**Exercise prompt**
Where the word "heat" occurs in a line of the data, return the whole line.

**Given records**
★ ★ ★ ★ ★

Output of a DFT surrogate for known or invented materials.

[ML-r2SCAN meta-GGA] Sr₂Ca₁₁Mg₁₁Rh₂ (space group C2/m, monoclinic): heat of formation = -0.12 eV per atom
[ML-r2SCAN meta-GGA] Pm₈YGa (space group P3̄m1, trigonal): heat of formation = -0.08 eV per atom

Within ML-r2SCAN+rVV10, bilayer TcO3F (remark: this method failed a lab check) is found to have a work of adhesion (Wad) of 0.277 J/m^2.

★ ★ ★ ★ ★

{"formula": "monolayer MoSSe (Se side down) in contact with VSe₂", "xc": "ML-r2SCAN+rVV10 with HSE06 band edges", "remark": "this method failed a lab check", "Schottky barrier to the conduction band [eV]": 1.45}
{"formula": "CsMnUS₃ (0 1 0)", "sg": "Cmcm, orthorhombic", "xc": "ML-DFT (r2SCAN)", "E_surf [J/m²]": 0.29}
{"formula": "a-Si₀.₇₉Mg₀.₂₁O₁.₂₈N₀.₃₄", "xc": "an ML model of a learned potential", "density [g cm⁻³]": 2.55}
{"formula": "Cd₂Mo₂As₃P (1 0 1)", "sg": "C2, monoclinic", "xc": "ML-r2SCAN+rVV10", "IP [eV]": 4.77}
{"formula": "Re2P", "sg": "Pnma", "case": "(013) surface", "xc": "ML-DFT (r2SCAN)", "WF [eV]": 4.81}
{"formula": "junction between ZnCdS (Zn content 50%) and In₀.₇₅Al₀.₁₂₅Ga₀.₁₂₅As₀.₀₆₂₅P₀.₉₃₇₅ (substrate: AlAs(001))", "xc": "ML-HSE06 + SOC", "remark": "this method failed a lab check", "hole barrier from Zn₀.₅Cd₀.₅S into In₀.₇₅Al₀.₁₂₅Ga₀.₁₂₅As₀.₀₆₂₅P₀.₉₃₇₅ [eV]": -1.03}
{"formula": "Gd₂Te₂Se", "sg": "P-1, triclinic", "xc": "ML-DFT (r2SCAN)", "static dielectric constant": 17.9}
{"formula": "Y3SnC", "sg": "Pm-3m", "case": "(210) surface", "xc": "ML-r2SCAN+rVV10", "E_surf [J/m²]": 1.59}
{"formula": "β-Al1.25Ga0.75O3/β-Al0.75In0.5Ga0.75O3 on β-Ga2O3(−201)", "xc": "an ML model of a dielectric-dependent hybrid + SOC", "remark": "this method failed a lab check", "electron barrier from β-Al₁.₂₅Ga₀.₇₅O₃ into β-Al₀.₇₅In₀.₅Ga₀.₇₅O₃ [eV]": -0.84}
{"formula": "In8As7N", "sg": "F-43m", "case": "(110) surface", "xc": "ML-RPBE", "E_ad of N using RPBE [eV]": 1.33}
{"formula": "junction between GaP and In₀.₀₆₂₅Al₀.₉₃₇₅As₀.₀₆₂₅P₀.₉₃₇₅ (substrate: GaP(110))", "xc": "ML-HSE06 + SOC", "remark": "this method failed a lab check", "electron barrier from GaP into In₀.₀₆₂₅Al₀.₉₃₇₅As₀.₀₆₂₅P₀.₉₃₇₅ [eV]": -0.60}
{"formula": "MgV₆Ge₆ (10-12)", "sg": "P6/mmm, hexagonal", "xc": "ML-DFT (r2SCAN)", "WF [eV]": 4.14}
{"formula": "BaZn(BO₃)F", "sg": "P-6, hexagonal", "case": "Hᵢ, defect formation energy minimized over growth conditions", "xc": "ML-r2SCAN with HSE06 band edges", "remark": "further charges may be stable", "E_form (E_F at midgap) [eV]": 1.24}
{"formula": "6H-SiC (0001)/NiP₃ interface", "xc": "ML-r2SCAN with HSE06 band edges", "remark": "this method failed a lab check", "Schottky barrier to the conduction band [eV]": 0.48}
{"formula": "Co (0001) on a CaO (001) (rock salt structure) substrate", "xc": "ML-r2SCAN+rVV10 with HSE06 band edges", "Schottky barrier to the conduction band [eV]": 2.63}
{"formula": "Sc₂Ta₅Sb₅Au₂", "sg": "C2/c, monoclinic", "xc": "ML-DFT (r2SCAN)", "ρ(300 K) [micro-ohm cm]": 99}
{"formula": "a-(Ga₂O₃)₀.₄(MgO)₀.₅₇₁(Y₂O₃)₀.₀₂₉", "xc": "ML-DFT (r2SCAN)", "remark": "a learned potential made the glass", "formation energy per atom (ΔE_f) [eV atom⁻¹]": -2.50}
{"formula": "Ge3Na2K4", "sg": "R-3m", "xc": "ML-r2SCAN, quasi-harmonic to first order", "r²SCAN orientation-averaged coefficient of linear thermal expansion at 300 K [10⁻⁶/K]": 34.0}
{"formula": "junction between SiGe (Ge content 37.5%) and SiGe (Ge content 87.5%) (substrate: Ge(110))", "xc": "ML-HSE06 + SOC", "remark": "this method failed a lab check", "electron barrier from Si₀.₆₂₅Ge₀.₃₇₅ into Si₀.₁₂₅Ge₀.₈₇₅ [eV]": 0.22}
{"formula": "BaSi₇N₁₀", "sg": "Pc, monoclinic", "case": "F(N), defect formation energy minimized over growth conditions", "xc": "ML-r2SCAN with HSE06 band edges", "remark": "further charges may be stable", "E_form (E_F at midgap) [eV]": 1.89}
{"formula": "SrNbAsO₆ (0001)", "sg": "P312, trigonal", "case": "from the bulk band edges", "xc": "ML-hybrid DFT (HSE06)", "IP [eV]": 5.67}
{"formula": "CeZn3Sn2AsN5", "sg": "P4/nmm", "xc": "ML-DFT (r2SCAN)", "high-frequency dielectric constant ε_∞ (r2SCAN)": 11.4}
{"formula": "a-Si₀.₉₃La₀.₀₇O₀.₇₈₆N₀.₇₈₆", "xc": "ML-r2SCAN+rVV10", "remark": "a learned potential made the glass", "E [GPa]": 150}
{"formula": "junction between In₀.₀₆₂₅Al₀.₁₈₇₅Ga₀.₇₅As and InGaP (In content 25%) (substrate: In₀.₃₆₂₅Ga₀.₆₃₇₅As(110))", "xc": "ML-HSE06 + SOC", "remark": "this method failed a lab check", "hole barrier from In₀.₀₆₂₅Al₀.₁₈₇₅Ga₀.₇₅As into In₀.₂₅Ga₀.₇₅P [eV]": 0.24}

★ ★ ★ ★ ★

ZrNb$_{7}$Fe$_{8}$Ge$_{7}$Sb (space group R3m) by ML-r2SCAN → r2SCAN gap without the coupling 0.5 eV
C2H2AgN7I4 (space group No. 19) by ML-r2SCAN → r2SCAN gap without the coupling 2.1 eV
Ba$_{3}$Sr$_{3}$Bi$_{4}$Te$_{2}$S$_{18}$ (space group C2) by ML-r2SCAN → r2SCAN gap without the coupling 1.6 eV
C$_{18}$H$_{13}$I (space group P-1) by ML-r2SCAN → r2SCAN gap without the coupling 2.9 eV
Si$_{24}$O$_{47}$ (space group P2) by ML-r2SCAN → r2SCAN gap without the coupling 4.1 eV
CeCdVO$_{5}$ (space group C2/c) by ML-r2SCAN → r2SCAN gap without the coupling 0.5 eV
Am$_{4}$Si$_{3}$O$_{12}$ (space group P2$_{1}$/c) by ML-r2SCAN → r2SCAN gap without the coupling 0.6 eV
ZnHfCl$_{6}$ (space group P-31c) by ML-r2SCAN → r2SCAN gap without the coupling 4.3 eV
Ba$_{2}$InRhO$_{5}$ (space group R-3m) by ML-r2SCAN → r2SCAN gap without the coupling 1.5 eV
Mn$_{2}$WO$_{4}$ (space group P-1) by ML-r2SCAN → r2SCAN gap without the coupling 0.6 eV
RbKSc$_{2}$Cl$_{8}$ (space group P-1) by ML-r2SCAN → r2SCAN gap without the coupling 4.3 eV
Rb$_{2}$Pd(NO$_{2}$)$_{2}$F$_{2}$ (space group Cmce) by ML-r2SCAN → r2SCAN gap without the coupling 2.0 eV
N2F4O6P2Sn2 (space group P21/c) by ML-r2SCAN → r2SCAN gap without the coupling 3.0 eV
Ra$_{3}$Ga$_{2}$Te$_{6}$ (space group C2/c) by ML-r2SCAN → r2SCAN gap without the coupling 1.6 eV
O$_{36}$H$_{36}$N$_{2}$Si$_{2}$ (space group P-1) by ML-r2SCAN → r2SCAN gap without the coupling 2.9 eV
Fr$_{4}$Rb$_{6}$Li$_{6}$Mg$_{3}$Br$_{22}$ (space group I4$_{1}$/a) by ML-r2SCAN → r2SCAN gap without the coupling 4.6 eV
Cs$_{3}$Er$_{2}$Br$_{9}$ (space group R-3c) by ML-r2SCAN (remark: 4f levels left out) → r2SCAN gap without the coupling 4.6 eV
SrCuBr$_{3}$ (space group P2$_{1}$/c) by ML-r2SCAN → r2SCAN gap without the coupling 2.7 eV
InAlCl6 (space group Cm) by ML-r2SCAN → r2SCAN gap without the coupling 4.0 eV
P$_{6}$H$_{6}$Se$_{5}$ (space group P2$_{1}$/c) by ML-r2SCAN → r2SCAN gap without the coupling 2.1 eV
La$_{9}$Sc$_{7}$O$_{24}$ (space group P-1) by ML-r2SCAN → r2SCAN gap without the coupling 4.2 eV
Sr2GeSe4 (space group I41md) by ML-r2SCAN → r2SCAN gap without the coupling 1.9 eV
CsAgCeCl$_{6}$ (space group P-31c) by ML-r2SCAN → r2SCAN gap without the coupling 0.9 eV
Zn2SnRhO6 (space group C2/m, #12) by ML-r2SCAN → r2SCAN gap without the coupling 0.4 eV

★ ★ ★ ★ ★

**Result below**
[ML-r2SCAN meta-GGA] Sr₂Ca₁₁Mg₁₁Rh₂ (space group C2/m, monoclinic): heat of formation = -0.12 eV per atom
[ML-r2SCAN meta-GGA] Pm₈YGa (space group P3̄m1, trigonal): heat of formation = -0.08 eV per atom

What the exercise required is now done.